> What is being asked
Look through the data below for the line with "1.064 μB | - |", and transcribe it exactly together with each line after it up to and including the line with "0.000 μB | - |". Give nothing else.

> Available records
+++++
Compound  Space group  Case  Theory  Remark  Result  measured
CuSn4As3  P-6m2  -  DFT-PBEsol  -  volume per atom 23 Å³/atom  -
+++++
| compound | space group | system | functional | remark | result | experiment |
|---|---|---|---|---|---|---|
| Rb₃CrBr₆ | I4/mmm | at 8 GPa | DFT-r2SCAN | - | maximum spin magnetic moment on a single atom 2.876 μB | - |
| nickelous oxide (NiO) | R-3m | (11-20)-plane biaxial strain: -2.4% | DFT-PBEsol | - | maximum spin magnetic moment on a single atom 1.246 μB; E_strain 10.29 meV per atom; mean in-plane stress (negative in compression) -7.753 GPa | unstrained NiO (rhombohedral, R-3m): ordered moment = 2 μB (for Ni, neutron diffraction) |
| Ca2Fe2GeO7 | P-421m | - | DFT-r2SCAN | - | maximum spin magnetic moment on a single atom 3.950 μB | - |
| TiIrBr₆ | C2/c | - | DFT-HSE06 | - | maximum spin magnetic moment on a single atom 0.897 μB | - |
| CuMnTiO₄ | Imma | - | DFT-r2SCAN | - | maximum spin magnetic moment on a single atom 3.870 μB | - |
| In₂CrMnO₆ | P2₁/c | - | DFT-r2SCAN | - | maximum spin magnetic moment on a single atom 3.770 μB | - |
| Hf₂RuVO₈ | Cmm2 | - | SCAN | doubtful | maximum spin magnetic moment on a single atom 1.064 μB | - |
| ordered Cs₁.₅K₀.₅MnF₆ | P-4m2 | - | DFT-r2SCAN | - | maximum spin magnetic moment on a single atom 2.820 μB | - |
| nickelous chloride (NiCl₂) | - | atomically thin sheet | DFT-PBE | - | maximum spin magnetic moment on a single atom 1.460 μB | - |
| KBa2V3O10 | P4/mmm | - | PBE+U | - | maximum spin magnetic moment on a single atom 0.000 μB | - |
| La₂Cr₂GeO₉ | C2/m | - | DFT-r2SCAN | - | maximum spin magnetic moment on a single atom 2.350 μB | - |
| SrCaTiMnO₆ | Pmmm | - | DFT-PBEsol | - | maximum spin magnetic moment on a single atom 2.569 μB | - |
+++++
> Task result
| Hf₂RuVO₈ | Cmm2 | - | SCAN | doubtful | maximum spin magnetic moment on a single atom 1.064 μB | - |
| ordered Cs₁.₅K₀.₅MnF₆ | P-4m2 | - | DFT-r2SCAN | - | maximum spin magnetic moment on a single atom 2.820 μB | - |
| nickelous chloride (NiCl₂) | - | atomically thin sheet | DFT-PBE | - | maximum spin magnetic moment on a single atom 1.460 μB | - |
| KBa2V3O10 | P4/mmm | - | PBE+U | - | maximum spin magnetic moment on a single atom 0.000 μB | - |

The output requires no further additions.